AIM OF THE TASK
From the material below, copy out each line with the word "PBEsol" in it.

____________

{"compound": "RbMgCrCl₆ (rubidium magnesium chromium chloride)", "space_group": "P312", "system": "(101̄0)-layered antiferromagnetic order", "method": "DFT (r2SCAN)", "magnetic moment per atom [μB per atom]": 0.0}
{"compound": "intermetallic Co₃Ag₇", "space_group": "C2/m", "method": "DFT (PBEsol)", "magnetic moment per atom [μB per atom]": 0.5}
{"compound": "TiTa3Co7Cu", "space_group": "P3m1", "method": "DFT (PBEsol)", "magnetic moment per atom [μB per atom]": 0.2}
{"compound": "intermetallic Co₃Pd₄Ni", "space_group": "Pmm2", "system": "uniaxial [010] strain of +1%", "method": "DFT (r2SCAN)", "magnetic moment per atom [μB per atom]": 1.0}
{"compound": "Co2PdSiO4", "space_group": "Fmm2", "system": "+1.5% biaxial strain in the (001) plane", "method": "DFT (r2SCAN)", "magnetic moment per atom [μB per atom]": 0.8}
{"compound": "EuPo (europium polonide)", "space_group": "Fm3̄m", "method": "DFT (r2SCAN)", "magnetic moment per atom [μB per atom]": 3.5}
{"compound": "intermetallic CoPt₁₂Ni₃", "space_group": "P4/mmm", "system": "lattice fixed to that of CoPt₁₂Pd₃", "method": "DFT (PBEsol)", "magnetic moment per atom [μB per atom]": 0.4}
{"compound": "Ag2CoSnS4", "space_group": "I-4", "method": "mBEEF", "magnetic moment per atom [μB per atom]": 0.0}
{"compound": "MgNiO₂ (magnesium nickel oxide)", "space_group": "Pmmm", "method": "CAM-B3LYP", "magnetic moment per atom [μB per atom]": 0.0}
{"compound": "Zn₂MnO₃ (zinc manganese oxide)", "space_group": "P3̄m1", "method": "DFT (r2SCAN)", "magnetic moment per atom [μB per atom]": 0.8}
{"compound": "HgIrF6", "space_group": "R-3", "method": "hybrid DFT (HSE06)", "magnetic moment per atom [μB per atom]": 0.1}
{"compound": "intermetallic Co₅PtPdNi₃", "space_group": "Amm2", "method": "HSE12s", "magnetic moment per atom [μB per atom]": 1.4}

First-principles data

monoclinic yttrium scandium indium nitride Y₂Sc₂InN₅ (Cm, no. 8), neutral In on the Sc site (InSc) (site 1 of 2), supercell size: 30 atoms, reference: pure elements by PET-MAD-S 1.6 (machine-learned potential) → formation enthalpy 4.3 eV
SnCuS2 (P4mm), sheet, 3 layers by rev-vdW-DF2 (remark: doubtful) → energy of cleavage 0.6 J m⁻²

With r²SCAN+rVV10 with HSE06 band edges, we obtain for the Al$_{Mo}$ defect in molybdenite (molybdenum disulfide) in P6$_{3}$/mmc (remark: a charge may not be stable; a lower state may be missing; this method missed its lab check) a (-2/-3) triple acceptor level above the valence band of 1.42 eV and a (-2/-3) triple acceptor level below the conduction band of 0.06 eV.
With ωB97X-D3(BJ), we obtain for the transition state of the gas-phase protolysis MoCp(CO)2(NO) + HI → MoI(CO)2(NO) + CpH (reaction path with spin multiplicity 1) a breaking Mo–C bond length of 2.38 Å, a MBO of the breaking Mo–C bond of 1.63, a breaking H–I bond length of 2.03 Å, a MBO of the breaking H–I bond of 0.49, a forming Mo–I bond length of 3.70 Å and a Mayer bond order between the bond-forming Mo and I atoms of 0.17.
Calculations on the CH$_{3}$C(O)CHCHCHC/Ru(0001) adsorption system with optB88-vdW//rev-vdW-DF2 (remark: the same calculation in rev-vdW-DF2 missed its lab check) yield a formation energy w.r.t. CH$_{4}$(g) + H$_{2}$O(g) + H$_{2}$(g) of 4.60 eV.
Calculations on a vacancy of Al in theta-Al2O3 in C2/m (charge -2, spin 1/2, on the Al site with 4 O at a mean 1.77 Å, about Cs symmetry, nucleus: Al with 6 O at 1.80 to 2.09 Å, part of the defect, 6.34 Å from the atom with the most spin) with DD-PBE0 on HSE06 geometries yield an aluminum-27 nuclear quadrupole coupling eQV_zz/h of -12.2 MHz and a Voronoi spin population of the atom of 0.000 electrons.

____________

RESULT FOR THIS TASK
{"compound": "intermetallic Co₃Ag₇", "space_group": "C2/m", "method": "DFT (PBEsol)", "magnetic moment per atom [μB per atom]": 0.5}
{"compound": "TiTa3Co7Cu", "space_group": "P3m1", "method": "DFT (PBEsol)", "magnetic moment per atom [μB per atom]": 0.2}
{"compound": "intermetallic CoPt₁₂Ni₃", "space_group": "P4/mmm", "system": "lattice fixed to that of CoPt₁₂Pd₃", "method": "DFT (PBEsol)", "magnetic moment per atom [μB per atom]": 0.4}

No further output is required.